Reproduce the entries shown below only from the line with "E_v(Sr₂Ge) -1.81 eV" down to the line with "E_v(InGaAs₂) -1.64 eV", keeping both end lines and copying each one exactly.

DATA TO EXAMINE: Begin

# A fitted model's guesses for real and hypothetical materials (not calculations)

* C2/m HgCdO2(010) on R-3m Sr2NI(10-14): ML-r2SCAN+rVV10 with HSE06 band edges E_v(HgCdO₂) - E_v(Sr₂NI) -1.30 eV
* Pnma SrCO3(001) on Pnma Ca3SiO(100): ML-r2SCAN+rVV10 with HSE06 band edges E_v(SrCO₃) - E_v(Ca₃SiO) -5.39 eV
* zinc germanium nitride (100)/distrontium germanide (010) interface: ML-r2SCAN+rVV10 with HSE06 band edges E_v(ZnGeN₂) - E_v(Sr₂Ge) -1.81 eV
* chromium disilicide (101̄0)/hexagonal molybdenum ditelluride (0001) interface: ML-r2SCAN+rVV10 with HSE06 band edges E_v(CrSi₂) - E_v(MoTe₂) 0.57 eV
* potassium bromide (110)/monoclinic gallium oxide (100) interface: ML-r2SCAN+rVV10 with HSE06 band edges E_v(KBr) - E_v(Ga₂O₃) 0.81 eV
* zirconium trisulfide (001)/ScAlN₂ (100) [wurtzite (11-20)] interface: ML-r2SCAN+rVV10 with HSE06 band edges E_v(ZrS₃) - E_v(ScAlN₂) -1.21 eV
* gallium selenide (0001) [P6₃/mmc]/Sb₂Te₂Se (0001) interface: ML-r2SCAN+rVV10 with HSE06 band edges E_v(GaSe) - E_v(Sb₂Te₂Se) -0.71 eV
* magnesium oxide (100)/AlInN₂ (100) [wurtzite (11-20)] interface: ML-r2SCAN+rVV10 with HSE06 band edges E_v(MgO) - E_v(AlInN₂) -1.91 eV
* Mg₄Ta₂O₉ (0001)/LiTa₃O₈ (010) interface: ML-r2SCAN+rVV10 with HSE06 band edges E_v(Mg₄Ta₂O₉) - E_v(LiTa₃O₈) 0.48 eV
* sodium bifluoride (011̄2)/HgCdTe₂ (112) [zincblende (110)] interface: ML-r2SCAN+rVV10 with HSE06 band edges E_v(NaHF₂) - E_v(HgCdTe₂) -5.26 eV
* silver thiophosphate (110)/chromium sulfide bromide (001) interface: ML-r2SCAN+rVV10 with HSE06 band edges E_v(Ag₃PS₄) - E_v(CrSBr) 0.95 eV
* R-3m GeSb2Te4(0001) on Pnma P2O5(100): ML-r2SCAN+rVV10 with HSE06 band edges E_v(GeSb₂Te₄) - E_v(P₂O₅) 6.26 eV
* strontium hydride (100)/silver selenate (001) interface: ML-r2SCAN+rVV10 with HSE06 band edges E_v(SrH₂) - E_v(Ag₂SeO₄) 0.67 eV
* Fm-3m Mg2Sn(111) on F-43m GaAs(111)B: ML-r2SCAN+rVV10 with HSE06 band edges E_v(Mg₂Sn) - E_v(GaAs) 0.26 eV
* InGaO₃ (0001)/zinc telluride (110) interface: ML-r2SCAN+rVV10 with HSE06 band edges E_v(InGaO₃) - E_v(ZnTe) -3.15 eV
* hexagonal cadmium selenide (112̄0)/aluminum antimonide (110) interface: ML-r2SCAN+rVV10 with HSE06 band edges E_v(CdSe) - E_v(AlSb) -1.12 eV
* P31c Si3N4(10-10) on P-4m2 InGaAs2(100) [zincblende (110)]: ML-r2SCAN+rVV10 with HSE06 band edges E_v(Si₃N₄) - E_v(InGaAs₂) -1.64 eV
* hexagonal gallium nitride (0001)B/molybdenum trioxide (100) interface, lattice match 2: ML-r2SCAN+rVV10 with HSE06 band edges E_v(GaN) - E_v(MoO₃) 1.99 eV
* tetragonal zirconia (001)/copper antimony disulfide (001) interface: ML-r2SCAN+rVV10 with HSE06 band edges E_v(ZrO₂) - E_v(CuSbS₂) -2.94 eV
* strontium fluoride (110)/gadolinium niobate (010) interface: ML-r2SCAN+rVV10 with HSE06 band edges (remark: 4f levels left out) E_v(SrF₂) - E_v(GdNbO₄) -1.85 eV
* titanium trisulfide (001)/boron (011̄2) interface: ML-r2SCAN+rVV10 with HSE06 band edges E_v(TiS₃) - E_v(B) -0.19 eV
* P-3m1 La2O2Se(01-11) on Pm-3m LaAlO3(110): ML-r2SCAN+rVV10 with HSE06 band edges E_v(La₂O₂Se) - E_v(LaAlO₃) 1.88 eV
* iron disulfide (100)/beryllium oxide (101̄0) interface: ML-r2SCAN+rVV10 with HSE06 band edges E_v(FeS₂) - E_v(BeO) 2.05 eV
* ilmenite-type calcium stannate (101̄4)/barium hexafluorotitanate (112̄0) interface: ML-r2SCAN+rVV10 with HSE06 band edges E_v(CaSnO₃) - E_v(BaTiF₆) 2.95 eV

DATA TO EXAMINE: End

## SOLVED EXERCISE:
* zinc germanium nitride (100)/distrontium germanide (010) interface: ML-r2SCAN+rVV10 with HSE06 band edges E_v(ZnGeN₂) - E_v(Sr₂Ge) -1.81 eV
* chromium disilicide (101̄0)/hexagonal molybdenum ditelluride (0001) interface: ML-r2SCAN+rVV10 with HSE06 band edges E_v(CrSi₂) - E_v(MoTe₂) 0.57 eV
* potassium bromide (110)/monoclinic gallium oxide (100) interface: ML-r2SCAN+rVV10 with HSE06 band edges E_v(KBr) - E_v(Ga₂O₃) 0.81 eV
* zirconium trisulfide (001)/ScAlN₂ (100) [wurtzite (11-20)] interface: ML-r2SCAN+rVV10 with HSE06 band edges E_v(ZrS₃) - E_v(ScAlN₂) -1.21 eV
* gallium selenide (0001) [P6₃/mmc]/Sb₂Te₂Se (0001) interface: ML-r2SCAN+rVV10 with HSE06 band edges E_v(GaSe) - E_v(Sb₂Te₂Se) -0.71 eV
* magnesium oxide (100)/AlInN₂ (100) [wurtzite (11-20)] interface: ML-r2SCAN+rVV10 with HSE06 band edges E_v(MgO) - E_v(AlInN₂) -1.91 eV
* Mg₄Ta₂O₉ (0001)/LiTa₃O₈ (010) interface: ML-r2SCAN+rVV10 with HSE06 band edges E_v(Mg₄Ta₂O₉) - E_v(LiTa₃O₈) 0.48 eV
* sodium bifluoride (011̄2)/HgCdTe₂ (112) [zincblende (110)] interface: ML-r2SCAN+rVV10 with HSE06 band edges E_v(NaHF₂) - E_v(HgCdTe₂) -5.26 eV
* silver thiophosphate (110)/chromium sulfide bromide (001) interface: ML-r2SCAN+rVV10 with HSE06 band edges E_v(Ag₃PS₄) - E_v(CrSBr) 0.95 eV
* R-3m GeSb2Te4(0001) on Pnma P2O5(100): ML-r2SCAN+rVV10 with HSE06 band edges E_v(GeSb₂Te₄) - E_v(P₂O₅) 6.26 eV
* strontium hydride (100)/silver selenate (001) interface: ML-r2SCAN+rVV10 with HSE06 band edges E_v(SrH₂) - E_v(Ag₂SeO₄) 0.67 eV
* Fm-3m Mg2Sn(111) on F-43m GaAs(111)B: ML-r2SCAN+rVV10 with HSE06 band edges E_v(Mg₂Sn) - E_v(GaAs) 0.26 eV
* InGaO₃ (0001)/zinc telluride (110) interface: ML-r2SCAN+rVV10 with HSE06 band edges E_v(InGaO₃) - E_v(ZnTe) -3.15 eV
* hexagonal cadmium selenide (112̄0)/aluminum antimonide (110) interface: ML-r2SCAN+rVV10 with HSE06 band edges E_v(CdSe) - E_v(AlSb) -1.12 eV
* P31c Si3N4(10-10) on P-4m2 InGaAs2(100) [zincblende (110)]: ML-r2SCAN+rVV10 with HSE06 band edges E_v(Si₃N₄) - E_v(InGaAs₂) -1.64 eV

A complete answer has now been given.